> **Work instruction**:
The required output is every record, written out exactly.

> **Records from a data collection**:
------------------------------------------------------------------------

Simulation summary

| Crystal | Symmetry | System | Method | Remark | Result |
|---|---|---|---|---|---|
| Pt5Pd7 | Cm | - | HSE06 | - | density of states within about 0.4 eV of the Fermi level 1.176 states/eV per atom |
| iridium silicide (Ir2Si) | Pnma | Al substituting for Si, 1 in 8 | r2SCAN+SOC | - | density of states within about 0.4 eV of the Fermi level 0.442 states/eV per atom |
| titanium gallium nitride (Ti6Ga2N) | P4/mmm | Si substituting for Ga, 1 in 8 | SOGGA | - | density of states within about 0.4 eV of the Fermi level 1.038 states/eV per atom |
| intermetallic Ta11Nb | C2/m | - | LDA | - | density of states within about 0.4 eV of the Fermi level 1.334 states/eV per atom |
| barium vanadium sulfide (Ba2VS4) | I4/mmm | Nb substituting for vanadium, 1 in 5 | r2SCAN+rVV10 | doubtful: the average over energy may be far from the value at the Fermi level itself, and can even change the other way | density of states within about 0.4 eV of the Fermi level 0.278 states/eV per atom; spin polarisation near the Fermi level 80.49 % |
| LaMn2SiN | Cmcm | Fe substituting for Mn, 1 in 12 | r²SCAN | not the ground state | density of states within about 0.4 eV of the Fermi level 0.657 states/eV per atom; spin polarisation near the Fermi level 11.91 %; net spin moment of the cell 27 μB; largest spin moment on one atom 2.586 μB |
| intermetallic RhCo5Pt2 | I4/mmm | - | r²SCAN | - | density of states within about 0.4 eV of the Fermi level 0.897 states/eV per atom; spin polarisation near the Fermi level -63.63 %; largest spin moment on one atom 2.059 μB |
| RuCu3Al8 | Pm-3m | Si substituting for Al, 1 in 32 | HSE06 | - | density of states within about 0.4 eV of the Fermi level 0.318 states/eV per atom |
| lanthanum zirconium germanide (LaZrGe) | I4/mmm | neutral La vacancy, 30-atom cell | HSE06 | - | density of states within about 0.4 eV of the Fermi level 0.920 states/eV per atom |
| L12 titanium trialuminide | - | Mo substituting for Ti, 1 in 8 | HISS | - | density of states within about 0.4 eV of the Fermi level 0.438 states/eV per atom |
| intermetallic CsHg | P-1 | Al substituting for Hg (7-fold site), 1 in 16 | HSE06 | - | density of states within about 0.4 eV of the Fermi level 0.597 states/eV per atom |
| intermetallic PtPdSn4 | P4/mmm | Au substituting for Pt, 1 in 4 | HSE06 | - | density of states within about 0.4 eV of the Fermi level 0.320 states/eV per atom |
| tantalum disilicide (TaSi2) | P3212 | Bi substituting for Si, 1 in 18 | LDA | - | density of states within about 0.4 eV of the Fermi level 0.306 states/eV per atom |
| nickel aluminum telluride (Ni6AlTe2) | Cm | neutral interstitial Al, 36-atom cell | r²SCAN | doubtful: a label or description may not fit the structure that was computed | density of states within about 0.4 eV of the Fermi level 0.652 states/eV per atom |
| VCoSi | Pnma | - | r²SCAN | - | density of states within about 0.4 eV of the Fermi level 0.622 states/eV per atom |
| intermetallic W2Co3Ni3 | R32 | - | r²SCAN | - | density of states within about 0.4 eV of the Fermi level 0.794 states/eV per atom |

------------------------------------------------------------------------

> **Answer section**:
Simulation summary

| Crystal | Symmetry | System | Method | Remark | Result |
|---|---|---|---|---|---|
| Pt5Pd7 | Cm | - | HSE06 | - | density of states within about 0.4 eV of the Fermi level 1.176 states/eV per atom |
| iridium silicide (Ir2Si) | Pnma | Al substituting for Si, 1 in 8 | r2SCAN+SOC | - | density of states within about 0.4 eV of the Fermi level 0.442 states/eV per atom |
| titanium gallium nitride (Ti6Ga2N) | P4/mmm | Si substituting for Ga, 1 in 8 | SOGGA | - | density of states within about 0.4 eV of the Fermi level 1.038 states/eV per atom |
| intermetallic Ta11Nb | C2/m | - | LDA | - | density of states within about 0.4 eV of the Fermi level 1.334 states/eV per atom |
| barium vanadium sulfide (Ba2VS4) | I4/mmm | Nb substituting for vanadium, 1 in 5 | r2SCAN+rVV10 | doubtful: the average over energy may be far from the value at the Fermi level itself, and can even change the other way | density of states within about 0.4 eV of the Fermi level 0.278 states/eV per atom; spin polarisation near the Fermi level 80.49 % |
| LaMn2SiN | Cmcm | Fe substituting for Mn, 1 in 12 | r²SCAN | not the ground state | density of states within about 0.4 eV of the Fermi level 0.657 states/eV per atom; spin polarisation near the Fermi level 11.91 %; net spin moment of the cell 27 μB; largest spin moment on one atom 2.586 μB |
| intermetallic RhCo5Pt2 | I4/mmm | - | r²SCAN | - | density of states within about 0.4 eV of the Fermi level 0.897 states/eV per atom; spin polarisation near the Fermi level -63.63 %; largest spin moment on one atom 2.059 μB |
| RuCu3Al8 | Pm-3m | Si substituting for Al, 1 in 32 | HSE06 | - | density of states within about 0.4 eV of the Fermi level 0.318 states/eV per atom |
| lanthanum zirconium germanide (LaZrGe) | I4/mmm | neutral La vacancy, 30-atom cell | HSE06 | - | density of states within about 0.4 eV of the Fermi level 0.920 states/eV per atom |
| L12 titanium trialuminide | - | Mo substituting for Ti, 1 in 8 | HISS | - | density of states within about 0.4 eV of the Fermi level 0.438 states/eV per atom |
| intermetallic CsHg | P-1 | Al substituting for Hg (7-fold site), 1 in 16 | HSE06 | - | density of states within about 0.4 eV of the Fermi level 0.597 states/eV per atom |
| intermetallic PtPdSn4 | P4/mmm | Au substituting for Pt, 1 in 4 | HSE06 | - | density of states within about 0.4 eV of the Fermi level 0.320 states/eV per atom |
| tantalum disilicide (TaSi2) | P3212 | Bi substituting for Si, 1 in 18 | LDA | - | density of states within about 0.4 eV of the Fermi level 0.306 states/eV per atom |
| nickel aluminum telluride (Ni6AlTe2) | Cm | neutral interstitial Al, 36-atom cell | r²SCAN | doubtful: a label or description may not fit the structure that was computed | density of states within about 0.4 eV of the Fermi level 0.652 states/eV per atom |
| VCoSi | Pnma | - | r²SCAN | - | density of states within about 0.4 eV of the Fermi level 0.622 states/eV per atom |
| intermetallic W2Co3Ni3 | R32 | - | r²SCAN | - | density of states within about 0.4 eV of the Fermi level 0.794 states/eV per atom |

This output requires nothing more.